Requirement:
What lines in the material hold the string "level"? Return every one of them.
------------------------------------------------------------------------
Calculated properties

Crystal; Space group; System; Method; Remark; Result
hexagonal Fe3 In1; P6₃/mmc; neutral point defect Va_In, supercell of 24 atoms; DFT (r2SCAN); -; "average outward relaxation of the first-neighbor shell around the defect -0.102 Å; maximum host-atom displacement 0.156 Å"
tetragonal Ni2 Si2 Ti1; P4/nmm; -; MACE-MPA-0 (machine-learned potential); without LO-TO splitting; highest phonon wavenumber at q = 0 (without LO–TO splitting) 411 1/cm
hexagonal O1 Pb3 Zr5; P6₃/mcm; neutral point defect Va_Zr (17-fold site), 36-atom cell, μi = μi(pure element); SevenNet-0 (machine-learned potential); -; defect formation enthalpy ΔHf 1.13 eV
monoclinic Cd3 Hg1 S10 Zn6; Pm; -; DFT (LDA); -; CBM effective mass 0.13 m₀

Computed values

At the r2SCAN meta-GGA level, Fr4NaAg3S4 in C2/m shows an average electron effective mass of 0.52 mₑ.
At the r²SCAN+D3(BJ) level, a two-dimensional crystal of hexagonal zirconium diselenide in P63mc, hexagonal (number of layers: 4) shows an average electron effective mass of 0.40 mₑ.
According to DFT (PBEsol), Ca4GeTe5 in I4 (remark: doubtful) has an average electron effective mass of 0.39 mₑ.
According to r2SCAN meta-GGA, tetragonal Ag2CuLiCl4 in I-42m, tetragonal has an average electron effective mass of 0.37 mₑ.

Calculated properties

At the r2SCAN shifted to the HSE06 gap level, KCuAlF6 (Pnma) shows a long-wavelength index of refraction of 1.41, a high-frequency relative permittivity of 1.99, an index of refraction at 589 nm of 1.42, a zero-frequency electronic birefringence Δn(0) of 0.032, a birefringence at 589 nm of 0.035 and an Abbe coefficient of 89.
------------------------------------------------------------------------
Solution for this exercise:
At the r2SCAN meta-GGA level, Fr4NaAg3S4 in C2/m shows an average electron effective mass of 0.52 mₑ.
At the r²SCAN+D3(BJ) level, a two-dimensional crystal of hexagonal zirconium diselenide in P63mc, hexagonal (number of layers: 4) shows an average electron effective mass of 0.40 mₑ.
At the r2SCAN shifted to the HSE06 gap level, KCuAlF6 (Pnma) shows a long-wavelength index of refraction of 1.41, a high-frequency relative permittivity of 1.99, an index of refraction at 589 nm of 1.42, a zero-frequency electronic birefringence Δn(0) of 0.032, a birefringence at 589 nm of 0.035 and an Abbe coefficient of 89.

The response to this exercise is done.